→ **Task to complete**:
Between the line containing "NaTl2 (space group" and the line containing "PtPb2 (space group" lies a run of lines; give that run again exactly, with both of those lines, and nothing else from the entries below.

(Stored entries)

▼

DFT results

Calculations on cubic AlMoV6 (Pm-3, no. 200) with DFT-r2SCAN yield a wavelength of the dip in reflectivity of 410 nm and a reflectance at the dip of 55 %.
Calculations on cubic Co3FeS4 (P-43m, no. 215) with DFT-r2SCAN yield a wavelength of the dip in reflectivity of 520 nm and a reflectance at the dip of 28 %.
Calculations on orthorhombic Ir5TaTi6 (Cmmm, no. 65) with DFT-r2SCAN yield a wavelength of the dip in reflectivity of 410 nm and a reflectance at the dip of 49 %.
Calculations on MgSn (R-3m) with DFT-r2SCAN yield a wavelength of the dip in reflectivity of 520 nm and a reflectance at the dip of 59 %.
With DFT-r2SCAN, we obtain for tetragonal Au2CaMg2 (I4/mmm, no. 139) a wavelength of the dip in reflectivity of 660 nm and a reflectance at the dip of 72 %.
Calculations on tetragonal Ni4Sc3Ti (P4/mmm, no. 123) with DFT-r2SCAN yield a wavelength of the dip in reflectivity of 570 nm and a reflectance at the dip of 34 %.
With DFT-r2SCAN, we obtain for orthorhombic Al9Ba3Cu2 (Immm, no. 71) a wavelength of the dip in reflectivity of 690 nm and a reflectance at the dip of 56 %.
Calculations on monoclinic Cu2Ga4Sc3 (C2/m, no. 12) with DFT-r2SCAN yield a wavelength of the dip in reflectivity of 410 nm and a reflectance at the dip of 43 %.
Calculations on tetragonal Mo2NbV5 (I4/mmm, no. 139) with DFT-r2SCAN yield a wavelength of the dip in reflectivity of 430 nm and a reflectance at the dip of 53 %.
Calculations on orthorhombic Ca3In8Zn3 (Immm, no. 71) with DFT-r2SCAN yield a wavelength of the dip in reflectivity of 670 nm and a reflectance at the dip of 67 %.
With DFT-r2SCAN, we obtain for La2Au4InAl3 (P-4m2) a wavelength of the dip in reflectivity of 400 nm and a reflectance at the dip of 35 %.
Calculations on rhombohedral TaTe2 (R-3m, no. 166) with r²SCAN+rVV10 yield a wavelength of the dip in reflectivity of 450 nm and a reflectance at the dip of 27 %.
Calculations on NbMnRuZn (F-43m) with DFT-r2SCAN yield a wavelength of the dip in reflectivity of 520 nm and a reflectance at the dip of 54 %.
Calculations on α-HgNa with DFT-r2SCAN yield a wavelength of the dip in reflectivity of 480 nm and a reflectance at the dip of 17 %.
Calculations on cubic AlMgScY (F-43m, no. 216) with DFT-r2SCAN yield a wavelength of the dip in reflectivity of 410 nm and a reflectance at the dip of 49 %.
With DFT-r2SCAN, we obtain for orthorhombic Al11Y3 (Immm, no. 71) a wavelength of the dip in reflectivity of 470 nm and a reflectance at the dip of 64 %.
Calculations on cubic AuGeMg (F-43m, no. 216) with DFT-r2SCAN yield a wavelength of the dip in reflectivity of 510 nm and a reflectance at the dip of 20 %.
Calculations on Sr2Cu4Sb3As (P-4m2) with DFT-r2SCAN yield a wavelength of the dip in reflectivity of 620 nm and a reflectance at the dip of 30 %.
With DFT-r2SCAN, we obtain for orthorhombic BiSc5Se4 (Immm, no. 71) a wavelength of the dip in reflectivity of 530 nm and a reflectance at the dip of 24 %.
Calculations on cubic BiMg3 (Pm-3m, no. 221) with DFT-r2SCAN yield a wavelength of the dip in reflectivity of 500 nm and a reflectance at the dip of 57 %.
With DFT-r2SCAN, we obtain for orthorhombic Ag4Al4Y3 (Immm, no. 71) a wavelength of the dip in reflectivity of 420 nm and a reflectance at the dip of 35 %.
With DFT-r2SCAN, we obtain for Heusler ScPd2In (Fm-3m) a wavelength of the dip in reflectivity of 560 nm and a reflectance at the dip of 30 %.
With DFT-r2SCAN, we obtain for tetragonal B2IrNb2 (P4/mbm, no. 127) a wavelength of the dip in reflectivity of 500 nm and a reflectance at the dip of 49 %.
With DFT-r2SCAN, we obtain for Ru2CrSn (Fm-3m) a wavelength of the dip in reflectivity of 400 nm and a reflectance at the dip of 54 %.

{"formula": "amorphous Al25.1Zr12.4O62.5", "xc": "r2SCAN+rVV10", "remark": "a learned potential made the glass", "dens. [g cm⁻³]": 4.137, "Young modulus [GPa]": 154, "average coordination number of the cations": 5.29, "average nearest-neighbor bond length [Å]": 1.945, "formation energy relative to the pure elements [eV atom⁻¹]": -3.37}
{"formula": "amorphous Zn17.2Sn12.7Ga9In2O59.1", "xc": "r2SCAN+rVV10", "remark": "a learned potential made the glass", "dens. [g cm⁻³]": 6.053, "Young modulus [GPa]": 114, "average coordination number of the cations": 4.95, "average nearest-neighbor bond length [Å]": 2.011, "formation energy relative to the pure elements [eV atom⁻¹]": -1.74}
{"formula": "amorphous La50Al40Hf10 oxynitride with 31% N", "xc": "r2SCAN+rVV10", "remark": "a learned potential made the glass", "dens. [g cm⁻³]": 5.662, "Young modulus [GPa]": 96.6, "average coordination number of the cations": 5.36, "average nearest-neighbor bond length [Å]": 2.263, "formation energy relative to the pure elements [eV atom⁻¹]": -2.85}
{"formula": "amorphous Ta21.2Ti8.6O70.2", "xc": "r2SCAN+rVV10", "remark": "a learned potential made the glass", "dens. [g cm⁻³]": 6.706, "Young modulus [GPa]": 94.6, "average coordination number of the cations": 5.57, "average nearest-neighbor bond length [Å]": 1.952, "formation energy relative to the pure elements [eV atom⁻¹]": -3.08}
{"formula": "amorphous In29.1W6.8O64.1", "xc": "r2SCAN+rVV10", "remark": "a learned potential made the glass", "dens. [g cm⁻³]": 6.956, "Young modulus [GPa]": 91.2, "average coordination number of the cations": 5.66, "average nearest-neighbor bond length [Å]": 2.107, "formation energy relative to the pure elements [eV atom⁻¹]": -1.91}
{"formula": "amorphous germanium-tellurium-selenium (32 at.% Ge, 25.8 at.% Te and 42.2 at.% Se)", "xc": "a learned potential", "dens. [g cm⁻³]": 4.562, "number density n [atoms/nm³]": 30.69, "⟨CN⟩": 2.672}
{"formula": "amorphous Zn18.8In14.4Ga10.5O56.2", "xc": "r2SCAN+rVV10", "remark": "a learned potential made the glass", "dens. [g cm⁻³]": 6.012, "Young modulus [GPa]": 100, "average coordination number of the cations": 4.74, "average nearest-neighbor bond length [Å]": 2.039, "formation energy relative to the pure elements [eV atom⁻¹]": -1.74}
{"formula": "amorphous Si65B35 oxynitride with 55% N", "xc": "r2SCAN+rVV10", "remark": "a learned potential made the glass", "dens. [g cm⁻³]": 2.523, "Young modulus [GPa]": 140, "average coordination number of the cations": 3.62, "average nearest-neighbor bond length [Å]": 1.621, "formation energy relative to the pure elements [eV atom⁻¹]": -1.73}
{"formula": "amorphous Al15Ta10.6Hf8.5O65.9", "xc": "r2SCAN+rVV10", "remark": "a learned potential made the glass", "dens. [g cm⁻³]": 6.682, "Young modulus [GPa]": 135, "average coordination number of the cations": 5.44, "average nearest-neighbor bond length [Å]": 1.954, "formation energy relative to the pure elements [eV atom⁻¹]": -3.27}
{"formula": "amorphous germanium-arsenic-selenium-sulfur (13 at.% Ge, 26 at.% As, 35 at.% Se and 26 at.% S)", "xc": "r2SCAN+rVV10", "remark": "a learned potential made the glass", "dens. [g cm⁻³]": 3.762, "Young modulus [GPa]": 14.9, "CN_avg": 2.52, "average nearest-neighbor bond length [Å]": 2.350, "formation energy relative to the pure elements [eV atom⁻¹]": -0.131}
{"formula": "iron-cobalt-gallium-tantalum glass (61 at.% Fe, 14 at.% Co, 14 at.% Ga and 11 at.% Ta)", "xc": "r2SCAN meta-GGA", "remark": "a learned potential made the glass", "dens. [g cm⁻³]": 9.315, "CN_avg": 12.4, "average nearest-neighbor bond length [Å]": 2.624, "formation energy relative to the pure elements [eV atom⁻¹]": 0.0498}
{"formula": "amorphous Hf9.6Zr9.6Ta8.9Ti3.8O68.2", "xc": "r2SCAN+rVV10", "remark": "a learned potential made the glass", "dens. [g cm⁻³]": 7.084, "Young modulus [GPa]": 117, "average coordination number of the cations": 6.06, "average nearest-neighbor bond length [Å]": 2.058, "formation energy relative to the pure elements [eV atom⁻¹]": -3.43}
{"formula": "amorphous silicon-tellurium-sulfur (5 at.% Si, 50 at.% Te and 45 at.% S)", "xc": "r2SCAN+rVV10", "remark": "a learned potential made the glass", "dens. [g cm⁻³]": 4.251, "Young modulus [GPa]": 16.2, "CN_avg": 2.27, "average nearest-neighbor bond length [Å]": 2.493, "formation energy relative to the pure elements [eV atom⁻¹]": 0.0203}
{"formula": "amorphous Sn25.7Zn11.5O62.8", "xc": "r2SCAN+rVV10", "remark": "a learned potential made the glass", "dens. [g cm⁻³]": 6.309, "Young modulus [GPa]": 118, "average coordination number of the cations": 5.42, "average nearest-neighbor bond length [Å]": 2.048, "formation energy relative to the pure elements [eV atom⁻¹]": -1.71}
{"formula": "amorphous Zn27In15.7Sn2.2O55.1", "xc": "r2SCAN+rVV10", "remark": "a learned potential made the glass", "dens. [g cm⁻³]": 6.154, "Young modulus [GPa]": 97.0, "average coordination number of the cations": 4.72, "average nearest-neighbor bond length [Å]": 2.060, "formation energy relative to the pure elements [eV atom⁻¹]": -1.63}
{"formula": "cobalt-boron-phosphorus glass (68 at.% Co, 16 at.% B and 16 at.% P)", "xc": "r2SCAN meta-GGA", "remark": "a learned potential made the glass", "dens. [g cm⁻³]": 7.803, "CN_avg": 11.5, "average nearest-neighbor bond length [Å]": 2.393, "formation energy relative to the pure elements [eV atom⁻¹]": -0.122}
{"formula": "amorphous In25.9Sn6.9Al5.8O61.4", "xc": "r2SCAN+rVV10", "remark": "a learned potential made the glass", "dens. [g cm⁻³]": 6.371, "Young modulus [GPa]": 118, "average coordination number of the cations": 5.56, "average nearest-neighbor bond length [Å]": 2.096, "formation energy relative to the pure elements [eV atom⁻¹]": -1.99}
{"formula": "amorphous Ti15.1Al12.7Ta6.5O65.6", "xc": "r2SCAN+rVV10", "remark": "a learned potential made the glass", "dens. [g cm⁻³]": 4.713, "Young modulus [GPa]": 133, "average coordination number of the cations": 5.26, "average nearest-neighbor bond length [Å]": 1.906, "formation energy relative to the pure elements [eV atom⁻¹]": -3.20}
{"formula": "amorphous antimony-tellurium-sulfur (10 at.% Sb, 72 at.% Te and 18 at.% S)", "xc": "r2SCAN+rVV10", "remark": "a learned potential made the glass", "dens. [g cm⁻³]": 5.312, "Young modulus [GPa]": 19.6, "CN_avg": 2.33, "average nearest-neighbor bond length [Å]": 2.735, "formation energy relative to the pure elements [eV atom⁻¹]": 0.0585}
{"formula": "amorphous Al56Hf44 oxynitride with 13% N", "xc": "r2SCAN+rVV10", "remark": "a learned potential made the glass", "dens. [g cm⁻³]": 6.545, "Young modulus [GPa]": 160, "average coordination number of the cations": 5.29, "average nearest-neighbor bond length [Å]": 1.973, "formation energy relative to the pure elements [eV atom⁻¹]": -3.17}
{"formula": "amorphous In69Sn19Ga12 oxide", "xc": "r2SCAN+rVV10", "remark": "a learned potential made the glass", "dens. [g cm⁻³]": 6.669, "Young modulus [GPa]": 110, "average coordination number of the cations": 5.58, "average nearest-neighbor bond length [Å]": 2.115, "formation energy relative to the pure elements [eV atom⁻¹]": -1.80}
{"formula": "amorphous germanium-arsenic-antimony-selenium (27 at.% Ge, 13 at.% As, 20 at.% Sb and 40 at.% Se)", "xc": "r2SCAN+rVV10", "remark": "a learned potential made the glass", "dens. [g cm⁻³]": 4.979, "Young modulus [GPa]": 25.8, "CN_avg": 2.90, "average nearest-neighbor bond length [Å]": 2.539, "formation energy relative to the pure elements [eV atom⁻¹]": -0.0665}
{"formula": "amorphous Co57Fe28B8Zr7", "xc": "r2SCAN meta-GGA", "remark": "a learned potential made the glass", "dens. [g cm⁻³]": 8.092, "CN_avg": 12.4, "average nearest-neighbor bond length [Å]": 2.544, "formation energy relative to the pure elements [eV atom⁻¹]": 0.0106}
{"formula": "amorphous Sn22.4Al13.1O64.5", "xc": "r2SCAN+rVV10", "remark": "a learned potential made the glass", "dens. [g cm⁻³]": 5.582, "Young modulus [GPa]": 137, "average coordination number of the cations": 5.45, "average nearest-neighbor bond length [Å]": 1.987, "formation energy relative to the pure elements [eV atom⁻¹]": -2.22}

Ba-Ag-Zn compound Ba3AgZn2 (space group P4/mmm) / r2SCAN / hyperbolic bandwidth: 0.00 eV / absorptive part ε_2 of the interband dielectric function averaged from 800 to 2500 nm: 21
Sr-Pd-Zn-In compound SrPdZn2In (space group Imm2) / r2SCAN / hyperbolic bandwidth: 0.00 eV / absorptive part ε_2 of the interband dielectric function averaged from 800 to 2500 nm: 42
La-Pt-Ga-Sn compound La2Pt4Ga3Sn (space group P-4m2) / r2SCAN / hyperbolic bandwidth: 0.00 eV / absorptive part ε_2 of the interband dielectric function averaged from 800 to 2500 nm: 42
NaTl2 (space group I4/mmm) / r2SCAN / hyperbolic bandwidth: 0.00 eV / absorptive part ε_2 of the interband dielectric function averaged from 800 to 2500 nm: 27
PtPb2 (space group I4/mcm) / r2SCAN / hyperbolic bandwidth: 0.00 eV / absorptive part ε_2 of the interband dielectric function averaged from 800 to 2500 nm: 52
Dy-Ni-Sn compound Dy2Ni2Sn (space group P4/mbm) / r2SCAN / hyperbolic bandwidth: 0.00 eV / absorptive part ε_2 of the interband dielectric function averaged from 800 to 2500 nm: 38
Y-Rh-Sn compound YRh3Sn2 (space group P6/mmm) / r2SCAN / hyperbolic bandwidth: 0.00 eV / absorptive part ε_2 of the interband dielectric function averaged from 800 to 2500 nm: 31
CaZr2S4 (calcium zirconium sulfide) (space group Cmcm) / r2SCAN / hyperbolic bandwidth: 0.52 eV / absorptive part ε_2 of the interband dielectric function averaged from 800 to 2500 nm: 9.6
La2Pd2Pt6P (lanthanum palladium platinum phosphide) (space group Amm2) / r2SCAN / hyperbolic bandwidth: 0.00 eV / absorptive part ε_2 of the interband dielectric function averaged from 800 to 2500 nm: 39
Pd2SnSb (palladium tin antimonide) (space group P-6m2) / r2SCAN / hyperbolic bandwidth: 0.00 eV / absorptive part ε_2 of the interband dielectric function averaged from 800 to 2500 nm: 34
La6CoRh2Pd (space group R3) / r2SCAN / hyperbolic bandwidth: 0.00 eV / absorptive part ε_2 of the interband dielectric function averaged from 800 to 2500 nm: 35
Ti2Ni9As (space group P4/mmm) / r2SCAN / hyperbolic bandwidth: 0.00 eV / absorptive part ε_2 of the interband dielectric function averaged from 800 to 2500 nm: 49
Simulation summary

| Crystal | Symmetry | System | Theory | Result |
|---|---|---|---|---|
| lithium nickel palladium silicide Li8NiPd3Si4 | No. 215 | spin-orbit: if heavy | r2SCAN | r2SCAN electron-phonon resistivity at 300 K in the lowest-resistivity direction, including any SOC correction 12.70 micro-ohm cm; r2SCAN electrical resistivity anisotropy ratio (max/min, including any SOC correction) 1.00; Ziman resistivity ρ_e-ph at T = 77 K (r²SCAN plus SOC correction, if any) 1.65 micro-ohm cm; d ln ρ_e-ph/dT at T = 300 K (r2SCAN, SOC-corrected where applicable) 0.389 % per K; r2SCAN Drude scattering time τ of electrons at 300 K, including any SOC correction 10.1 fs; ω_p (r2SCAN + SOC correction, if any) 6.18 eV |
| RhPdBeAl5 | P-6m2 | spin-orbit: if heavy | r2SCAN | r2SCAN electron-phonon resistivity at 300 K in the lowest-resistivity direction, including any SOC correction 11.05 micro-ohm cm; r2SCAN electrical resistivity anisotropy ratio (max/min, including any SOC correction) 1.53; Ziman resistivity ρ_e-ph at T = 77 K (r²SCAN plus SOC correction, if any) 1.71 micro-ohm cm; d ln ρ_e-ph/dT at T = 300 K (r2SCAN, SOC-corrected where applicable) 0.384 % per K; r2SCAN Drude scattering time τ of electrons at 300 K, including any SOC correction 19.2 fs; ħω_p (r²SCAN) 4.51 eV |
| scandium zirconium nitride Sc3Zr2N5 | No. 139 | spin-orbit: if heavy | r2SCAN | r2SCAN electron-phonon resistivity at 300 K in the lowest-resistivity direction, including any SOC correction 11.40 micro-ohm cm; r2SCAN electrical resistivity anisotropy ratio (max/min, including any SOC correction) 1.21; phonon contribution to the electrical resistivity at 77 K (Ziman formula) 0.58 micro-ohm cm; d ln ρ_e-ph/dT at T = 300 K (r2SCAN, SOC-corrected where applicable) 0.493 % per K; r2SCAN Drude scattering time τ of electrons at 300 K, including any SOC correction 12.4 fs; ω_p (r2SCAN + SOC correction, if any) 5.71 eV |
| YSc3V2B12 | P6/mmm | spin-orbit: if heavy | r2SCAN | r2SCAN electron-phonon resistivity at 300 K in the lowest-resistivity direction, including any SOC correction 17.60 micro-ohm cm; r2SCAN electrical resistivity anisotropy ratio (max/min, including any SOC correction) 2.52; phonon contribution to the electrical resistivity at 77 K (Ziman formula) 1.09 micro-ohm cm; d ln ρ_e-ph/dT at T = 300 K (r2SCAN, SOC-corrected where applicable) 0.511 % per K; r2SCAN Drude scattering time τ of electrons at 300 K, including any SOC correction 20.2 fs; ω_p (r2SCAN + SOC correction, if any) 3.32 eV |
| scandium zirconium nitride ScZr2N3 | No. 164 | spin-orbit: if heavy | r2SCAN | r2SCAN electron-phonon resistivity at 300 K in the lowest-resistivity direction, including any SOC correction 15.54 micro-ohm cm; r2SCAN electrical resistivity anisotropy ratio (max/min, including any SOC correction) 1.37; Ziman resistivity ρ_e-ph at T = 77 K (r²SCAN plus SOC correction, if any) 1.28 micro-ohm cm; d ln ρ_e-ph/dT at T = 300 K (r2SCAN, SOC-corrected where applicable) 0.446 % per K; r2SCAN Drude scattering time τ of electrons at 300 K, including any SOC correction 6.6 fs; ω_p (r2SCAN + SOC correction, if any) 6.61 eV |
| ScTi2Ge2N6 | No. 166 | spin-orbit: if heavy | r2SCAN | r2SCAN electron-phonon resistivity at 300 K in the lowest-resistivity direction, including any SOC correction 42.02 micro-ohm cm; r2SCAN electrical resistivity anisotropy ratio (max/min, including any SOC correction) 224.09; Ziman resistivity ρ_e-ph at T = 77 K (r²SCAN plus SOC correction, if any) 3.98 micro-ohm cm; d ln ρ_e-ph/dT at T = 300 K (r2SCAN, SOC-corrected where applicable) 0.472 % per K; r2SCAN Drude scattering time τ of electrons at 300 K, including any SOC correction 9.5 fs; ω_p (r2SCAN + SOC correction, if any) 2.86 eV |
| potassium cobalt phosphide KCo2P2 | No. 139 | spin-orbit: if heavy | r2SCAN | r2SCAN electron-phonon resistivity at 300 K in the lowest-resistivity direction, including any SOC correction 12.13 micro-ohm cm; r2SCAN electrical resistivity anisotropy ratio (max/min, including any SOC correction) 18.74; Ziman resistivity ρ_e-ph at T = 77 K (r²SCAN plus SOC correction, if any) 1.79 micro-ohm cm; d ln ρ_e-ph/dT at T = 300 K (r2SCAN, SOC-corrected where applicable) 0.401 % per K; r2SCAN Drude scattering time τ of electrons at 300 K, including any SOC correction 25.0 fs; ω_p (r2SCAN + SOC correction, if any) 3.32 eV |
| NiZnGa4 intermetallic | No. 123 | spin-orbit: if heavy | r2SCAN | r2SCAN electron-phonon resistivity at 300 K in the lowest-resistivity direction, including any SOC correction 12.66 micro-ohm cm; r2SCAN electrical resistivity anisotropy ratio (max/min, including any SOC correction) 1.98; Ziman resistivity ρ_e-ph at T = 77 K (r²SCAN plus SOC correction, if any) 2.84 micro-ohm cm; d ln ρ_e-ph/dT at T = 300 K (r2SCAN, SOC-corrected where applicable) 0.351 % per K; r2SCAN Drude scattering time τ of electrons at 300 K, including any SOC correction 7.2 fs; ω_p (r2SCAN + SOC correction, if any) 6.69 eV |
| AlB2-type BaGa2 | P6/mmm | spin-orbit: if heavy | r2SCAN | r2SCAN electron-phonon resistivity at 300 K in the lowest-resistivity direction, including any SOC correction 63.53 micro-ohm cm; r2SCAN electrical resistivity anisotropy ratio (max/min, including any SOC correction) 3.33; Ziman resistivity ρ_e-ph at T = 77 K (r²SCAN plus SOC correction, if any) 16.38 micro-ohm cm; d ln ρ_e-ph/dT at T = 300 K (r2SCAN, SOC-corrected where applicable) 0.348 % per K; r2SCAN Drude scattering time τ of electrons at 300 K, including any SOC correction 6.9 fs; ħω_p (r²SCAN) 2.92 eV |
| Zr2AlC MAX phase | P63/mmc | spin-orbit: if heavy | r2SCAN | r2SCAN electron-phonon resistivity at 300 K in the lowest-resistivity direction, including any SOC correction 17.35 micro-ohm cm; r2SCAN electrical resistivity anisotropy ratio (max/min, including any SOC correction) 4.60; phonon contribution to the electrical resistivity at 77 K (Ziman formula) 3.43 micro-ohm cm; d ln ρ_e-ph/dT at T = 300 K (r2SCAN, SOC-corrected where applicable) 0.382 % per K; r2SCAN Drude scattering time τ of electrons at 300 K, including any SOC correction 13.7 fs; ω_p (r2SCAN + SOC correction, if any) 3.90 eV |
| calcium nickel copper hydride Ca2NiCuH6 | No. 225 | spin-orbit: if heavy | r2SCAN | r2SCAN electron-phonon resistivity at 300 K in the lowest-resistivity direction, including any SOC correction 6.42 micro-ohm cm; r2SCAN electrical resistivity anisotropy ratio (max/min, including any SOC correction) 1.00; Ziman resistivity ρ_e-ph at T = 77 K (r²SCAN plus SOC correction, if any) 0.37 micro-ohm cm; temperature coefficient of the phonon-limited resistivity at 300 K 0.713 % per K; r2SCAN Drude scattering time τ of electrons at 300 K, including any SOC correction 39.4 fs; ω_p (r2SCAN + SOC correction, if any) 4.40 eV |
| AlB2 (aluminium diboride) | No. 191 | spin-orbit: if heavy | r2SCAN | r2SCAN electron-phonon resistivity at 300 K in the lowest-resistivity direction, including any SOC correction 3.53 micro-ohm cm; r2SCAN electrical resistivity anisotropy ratio (max/min, including any SOC correction) 1.19; Ziman resistivity ρ_e-ph at T = 77 K (r²SCAN plus SOC correction, if any) 0.11 micro-ohm cm; d ln ρ_e-ph/dT at T = 300 K (r2SCAN, SOC-corrected where applicable) 0.551 % per K; r2SCAN Drude scattering time τ of electrons at 300 K, including any SOC correction 14.6 fs; ω_p (r2SCAN + SOC correction, if any) 9.19 eV |
| scandium oxide Sc7O8 | No. 225 | spin-orbit: if heavy | r2SCAN | r2SCAN electron-phonon resistivity at 300 K in the lowest-resistivity direction, including any SOC correction 33.54 micro-ohm cm; r2SCAN electrical resistivity anisotropy ratio (max/min, including any SOC correction) 1.00; Ziman resistivity ρ_e-ph at T = 77 K (r²SCAN plus SOC correction, if any) 2.45 micro-ohm cm; d ln ρ_e-ph/dT at T = 300 K (r2SCAN, SOC-corrected where applicable) 0.423 % per K; r2SCAN Drude scattering time τ of electrons at 300 K, including any SOC correction 6.8 fs; ω_p (r2SCAN + SOC correction, if any) 4.63 eV |
| Ti2CBr2 | P-3m1 | spin-orbit: if heavy | r2SCAN | r2SCAN electron-phonon resistivity at 300 K in the lowest-resistivity direction, including any SOC correction 28.31 micro-ohm cm; r2SCAN electrical resistivity anisotropy ratio (max/min, including any SOC correction) 196.08; Ziman resistivity ρ_e-ph at T = 77 K (r²SCAN plus SOC correction, if any) 2.96 micro-ohm cm; d ln ρ_e-ph/dT at T = 300 K (r2SCAN, SOC-corrected where applicable) 0.448 % per K; r2SCAN Drude scattering time τ of electrons at 300 K, including any SOC correction 26.0 fs; ω_p (r2SCAN + SOC correction, if any) 2.11 eV |
| Pd6Ag5Zn | Immm | - | r2SCAN | r2SCAN electron-phonon resistivity at 300 K in the lowest-resistivity direction, including any SOC correction 2.57 micro-ohm cm |
| Zr6SiB11 | No. 189 | spin-orbit: if heavy | r2SCAN | r2SCAN electron-phonon resistivity at 300 K in the lowest-resistivity direction, including any SOC correction 6.93 micro-ohm cm; r2SCAN electrical resistivity anisotropy ratio (max/min, including any SOC correction) 1.24; Ziman resistivity ρ_e-ph at T = 77 K (r²SCAN plus SOC correction, if any) 0.42 micro-ohm cm; temperature coefficient of the phonon-limited resistivity at 300 K 0.499 % per K; r2SCAN Drude scattering time τ of electrons at 300 K, including any SOC correction 22.1 fs; ω_p (r2SCAN + SOC correction, if any) 5.46 eV |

▲

→ **Answer**:
NaTl2 (space group I4/mmm) / r2SCAN / hyperbolic bandwidth: 0.00 eV / absorptive part ε_2 of the interband dielectric function averaged from 800 to 2500 nm: 27
PtPb2 (space group I4/mcm) / r2SCAN / hyperbolic bandwidth: 0.00 eV / absorptive part ε_2 of the interband dielectric function averaged from 800 to 2500 nm: 52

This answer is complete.